Requirement: When the line containing "r²SCAN+rVV10 with HSE06 band edges run on SrNiF₆" appears in the entries below, begin printing there and stop after the line containing "r²SCAN+rVV10 with HSE06 band edges run on vanadium"; print each of those lines exactly and no other line.

*** Data supplied

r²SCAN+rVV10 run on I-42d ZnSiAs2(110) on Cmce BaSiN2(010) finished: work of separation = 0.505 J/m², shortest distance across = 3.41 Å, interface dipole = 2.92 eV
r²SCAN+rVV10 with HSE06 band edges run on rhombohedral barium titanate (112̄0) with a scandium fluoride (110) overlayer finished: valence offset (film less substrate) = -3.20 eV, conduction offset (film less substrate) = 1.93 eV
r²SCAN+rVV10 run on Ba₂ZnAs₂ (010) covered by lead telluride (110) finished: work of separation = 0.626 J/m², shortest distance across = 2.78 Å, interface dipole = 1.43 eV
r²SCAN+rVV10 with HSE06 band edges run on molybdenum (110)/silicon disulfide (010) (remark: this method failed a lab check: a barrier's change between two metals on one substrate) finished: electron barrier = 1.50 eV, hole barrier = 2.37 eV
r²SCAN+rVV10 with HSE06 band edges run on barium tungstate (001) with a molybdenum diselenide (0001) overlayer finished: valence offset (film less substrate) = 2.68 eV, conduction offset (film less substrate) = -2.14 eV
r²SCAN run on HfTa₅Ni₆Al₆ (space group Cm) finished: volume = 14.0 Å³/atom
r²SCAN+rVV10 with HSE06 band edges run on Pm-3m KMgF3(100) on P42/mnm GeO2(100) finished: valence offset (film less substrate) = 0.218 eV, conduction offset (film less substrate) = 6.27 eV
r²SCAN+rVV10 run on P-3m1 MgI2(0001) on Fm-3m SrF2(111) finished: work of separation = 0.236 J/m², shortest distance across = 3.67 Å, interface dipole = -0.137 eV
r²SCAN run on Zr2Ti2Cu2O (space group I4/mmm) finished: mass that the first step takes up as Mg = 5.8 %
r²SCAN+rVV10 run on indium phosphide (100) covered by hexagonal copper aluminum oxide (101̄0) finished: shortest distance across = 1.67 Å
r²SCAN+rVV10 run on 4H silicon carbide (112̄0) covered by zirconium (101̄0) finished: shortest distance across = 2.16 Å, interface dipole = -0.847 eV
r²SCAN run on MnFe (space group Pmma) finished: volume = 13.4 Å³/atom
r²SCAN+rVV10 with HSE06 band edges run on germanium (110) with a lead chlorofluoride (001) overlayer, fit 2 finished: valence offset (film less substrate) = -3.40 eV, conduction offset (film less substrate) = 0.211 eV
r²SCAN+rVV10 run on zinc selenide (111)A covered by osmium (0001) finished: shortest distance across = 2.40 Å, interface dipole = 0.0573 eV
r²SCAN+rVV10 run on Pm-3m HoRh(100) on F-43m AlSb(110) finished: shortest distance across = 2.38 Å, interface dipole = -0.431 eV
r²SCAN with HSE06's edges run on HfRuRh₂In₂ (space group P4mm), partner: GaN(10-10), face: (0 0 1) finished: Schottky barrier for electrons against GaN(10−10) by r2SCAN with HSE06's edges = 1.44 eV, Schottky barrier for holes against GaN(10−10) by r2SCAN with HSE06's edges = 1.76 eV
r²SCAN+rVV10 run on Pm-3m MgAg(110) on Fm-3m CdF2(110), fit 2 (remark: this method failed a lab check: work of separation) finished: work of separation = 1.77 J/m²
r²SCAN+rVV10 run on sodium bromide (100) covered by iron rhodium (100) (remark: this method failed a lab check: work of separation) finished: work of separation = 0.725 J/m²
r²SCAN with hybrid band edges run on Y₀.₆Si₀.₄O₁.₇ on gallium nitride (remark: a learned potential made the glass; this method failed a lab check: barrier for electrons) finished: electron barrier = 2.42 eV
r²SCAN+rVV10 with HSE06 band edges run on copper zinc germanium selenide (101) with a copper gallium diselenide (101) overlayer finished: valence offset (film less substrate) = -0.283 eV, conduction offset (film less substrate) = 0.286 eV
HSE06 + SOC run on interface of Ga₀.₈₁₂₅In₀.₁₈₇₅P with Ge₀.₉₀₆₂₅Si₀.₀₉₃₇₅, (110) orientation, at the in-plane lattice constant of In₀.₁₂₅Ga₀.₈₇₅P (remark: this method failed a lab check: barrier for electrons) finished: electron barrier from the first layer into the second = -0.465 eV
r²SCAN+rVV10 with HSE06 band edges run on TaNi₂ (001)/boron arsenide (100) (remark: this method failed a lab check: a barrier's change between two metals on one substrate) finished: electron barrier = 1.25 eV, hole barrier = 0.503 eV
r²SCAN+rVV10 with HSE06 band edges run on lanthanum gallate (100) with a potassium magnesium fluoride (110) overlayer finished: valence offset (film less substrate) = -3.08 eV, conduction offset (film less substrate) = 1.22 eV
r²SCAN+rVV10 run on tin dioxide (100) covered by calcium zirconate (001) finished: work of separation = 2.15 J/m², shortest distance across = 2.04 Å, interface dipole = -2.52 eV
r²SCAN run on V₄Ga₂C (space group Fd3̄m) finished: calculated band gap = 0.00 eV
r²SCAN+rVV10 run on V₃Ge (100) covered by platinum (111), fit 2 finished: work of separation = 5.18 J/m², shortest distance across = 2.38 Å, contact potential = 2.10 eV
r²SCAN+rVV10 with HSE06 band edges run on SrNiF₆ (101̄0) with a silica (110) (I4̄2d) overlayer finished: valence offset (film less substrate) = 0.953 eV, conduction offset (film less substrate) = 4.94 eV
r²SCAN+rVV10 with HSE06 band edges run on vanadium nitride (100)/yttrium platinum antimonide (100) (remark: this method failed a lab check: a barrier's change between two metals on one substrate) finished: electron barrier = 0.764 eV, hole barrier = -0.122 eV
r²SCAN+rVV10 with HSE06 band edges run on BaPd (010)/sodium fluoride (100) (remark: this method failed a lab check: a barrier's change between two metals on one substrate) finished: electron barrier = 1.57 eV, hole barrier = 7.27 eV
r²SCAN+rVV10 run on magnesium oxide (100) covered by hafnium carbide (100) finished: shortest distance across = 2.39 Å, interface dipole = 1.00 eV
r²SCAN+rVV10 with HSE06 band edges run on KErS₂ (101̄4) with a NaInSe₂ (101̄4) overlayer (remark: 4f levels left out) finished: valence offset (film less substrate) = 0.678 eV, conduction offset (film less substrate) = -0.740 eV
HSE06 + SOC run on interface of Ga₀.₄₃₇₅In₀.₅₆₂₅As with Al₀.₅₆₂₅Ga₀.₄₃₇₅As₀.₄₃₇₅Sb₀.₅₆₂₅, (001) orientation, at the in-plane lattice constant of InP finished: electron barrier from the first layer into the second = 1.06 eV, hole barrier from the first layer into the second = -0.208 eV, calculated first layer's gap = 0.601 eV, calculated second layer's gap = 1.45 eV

******

Task response:
r²SCAN+rVV10 with HSE06 band edges run on SrNiF₆ (101̄0) with a silica (110) (I4̄2d) overlayer finished: valence offset (film less substrate) = 0.953 eV, conduction offset (film less substrate) = 4.94 eV
r²SCAN+rVV10 with HSE06 band edges run on vanadium nitride (100)/yttrium platinum antimonide (100) (remark: this method failed a lab check: a barrier's change between two metals on one substrate) finished: electron barrier = 0.764 eV, hole barrier = -0.122 eV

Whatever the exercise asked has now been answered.